Task statement |
Scan the records for the string "yttrium"; copy each line where it occurs.

Data supplied |
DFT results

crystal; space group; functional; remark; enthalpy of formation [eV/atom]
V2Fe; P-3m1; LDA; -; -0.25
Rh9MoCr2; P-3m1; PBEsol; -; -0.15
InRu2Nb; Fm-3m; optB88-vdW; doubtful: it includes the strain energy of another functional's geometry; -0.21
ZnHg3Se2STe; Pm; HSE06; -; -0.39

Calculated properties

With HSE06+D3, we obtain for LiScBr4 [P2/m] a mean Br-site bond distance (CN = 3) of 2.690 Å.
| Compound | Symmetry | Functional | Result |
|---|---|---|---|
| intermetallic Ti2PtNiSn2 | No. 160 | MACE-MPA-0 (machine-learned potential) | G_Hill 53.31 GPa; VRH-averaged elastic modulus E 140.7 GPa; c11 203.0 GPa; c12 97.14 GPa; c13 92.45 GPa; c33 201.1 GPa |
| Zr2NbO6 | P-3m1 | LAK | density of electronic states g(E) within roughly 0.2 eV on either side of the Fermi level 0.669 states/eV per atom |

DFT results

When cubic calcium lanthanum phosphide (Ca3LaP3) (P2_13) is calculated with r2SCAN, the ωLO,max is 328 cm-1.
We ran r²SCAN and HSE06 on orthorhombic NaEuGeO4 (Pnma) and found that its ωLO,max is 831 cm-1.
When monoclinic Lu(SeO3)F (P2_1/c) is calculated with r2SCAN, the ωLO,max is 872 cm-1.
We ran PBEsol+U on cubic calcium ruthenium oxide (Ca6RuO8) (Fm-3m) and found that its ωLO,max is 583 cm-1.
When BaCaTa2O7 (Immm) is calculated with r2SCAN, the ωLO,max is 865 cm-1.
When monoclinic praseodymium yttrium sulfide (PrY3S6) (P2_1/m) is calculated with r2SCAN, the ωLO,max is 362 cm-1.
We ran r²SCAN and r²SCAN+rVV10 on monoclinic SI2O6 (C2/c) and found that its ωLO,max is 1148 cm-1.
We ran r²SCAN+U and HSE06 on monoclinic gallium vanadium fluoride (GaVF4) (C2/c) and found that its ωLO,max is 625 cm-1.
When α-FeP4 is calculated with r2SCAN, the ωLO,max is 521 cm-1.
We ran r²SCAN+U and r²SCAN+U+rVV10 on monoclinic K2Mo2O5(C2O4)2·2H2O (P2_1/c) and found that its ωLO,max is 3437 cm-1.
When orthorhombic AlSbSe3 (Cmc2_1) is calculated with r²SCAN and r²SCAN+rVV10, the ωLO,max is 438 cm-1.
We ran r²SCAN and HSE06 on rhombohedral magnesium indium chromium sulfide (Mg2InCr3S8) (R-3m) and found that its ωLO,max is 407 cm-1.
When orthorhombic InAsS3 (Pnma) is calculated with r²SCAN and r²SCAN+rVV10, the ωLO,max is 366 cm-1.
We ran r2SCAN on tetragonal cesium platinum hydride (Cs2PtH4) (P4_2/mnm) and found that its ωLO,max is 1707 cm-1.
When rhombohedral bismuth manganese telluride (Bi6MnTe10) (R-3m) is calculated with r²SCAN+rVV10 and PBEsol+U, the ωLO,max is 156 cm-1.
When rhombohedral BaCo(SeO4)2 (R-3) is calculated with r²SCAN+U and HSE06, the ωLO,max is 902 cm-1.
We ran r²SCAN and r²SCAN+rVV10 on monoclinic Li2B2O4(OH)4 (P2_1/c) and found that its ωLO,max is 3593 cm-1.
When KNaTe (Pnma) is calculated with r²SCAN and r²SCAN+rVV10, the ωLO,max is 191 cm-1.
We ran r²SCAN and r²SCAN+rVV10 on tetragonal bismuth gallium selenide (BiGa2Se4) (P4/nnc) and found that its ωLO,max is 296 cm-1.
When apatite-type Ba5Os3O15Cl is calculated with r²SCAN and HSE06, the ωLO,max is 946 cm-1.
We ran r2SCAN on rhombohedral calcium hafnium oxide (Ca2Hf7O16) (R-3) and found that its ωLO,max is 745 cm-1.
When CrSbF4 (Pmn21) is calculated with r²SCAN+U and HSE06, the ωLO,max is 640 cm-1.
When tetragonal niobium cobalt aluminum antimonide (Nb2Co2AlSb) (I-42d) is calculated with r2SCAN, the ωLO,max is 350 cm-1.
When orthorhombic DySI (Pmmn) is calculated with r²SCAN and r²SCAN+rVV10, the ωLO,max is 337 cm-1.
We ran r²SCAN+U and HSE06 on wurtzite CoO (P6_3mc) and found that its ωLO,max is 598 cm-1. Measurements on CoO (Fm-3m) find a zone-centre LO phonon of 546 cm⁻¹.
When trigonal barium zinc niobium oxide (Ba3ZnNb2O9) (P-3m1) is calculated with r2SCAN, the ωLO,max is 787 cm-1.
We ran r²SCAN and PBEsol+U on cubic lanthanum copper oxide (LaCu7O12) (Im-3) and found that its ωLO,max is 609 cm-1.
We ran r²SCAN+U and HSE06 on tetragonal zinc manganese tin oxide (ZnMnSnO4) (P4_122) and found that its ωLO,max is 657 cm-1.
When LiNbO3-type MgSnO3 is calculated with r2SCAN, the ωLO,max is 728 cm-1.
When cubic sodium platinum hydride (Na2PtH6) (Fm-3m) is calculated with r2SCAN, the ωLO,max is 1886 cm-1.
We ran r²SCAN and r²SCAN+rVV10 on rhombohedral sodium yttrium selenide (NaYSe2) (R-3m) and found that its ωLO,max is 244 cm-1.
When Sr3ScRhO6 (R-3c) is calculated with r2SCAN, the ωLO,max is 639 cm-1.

Response below |
When monoclinic praseodymium yttrium sulfide (PrY3S6) (P2_1/m) is calculated with r2SCAN, the ωLO,max is 362 cm-1.
We ran r²SCAN and r²SCAN+rVV10 on rhombohedral sodium yttrium selenide (NaYSe2) (R-3m) and found that its ωLO,max is 244 cm-1.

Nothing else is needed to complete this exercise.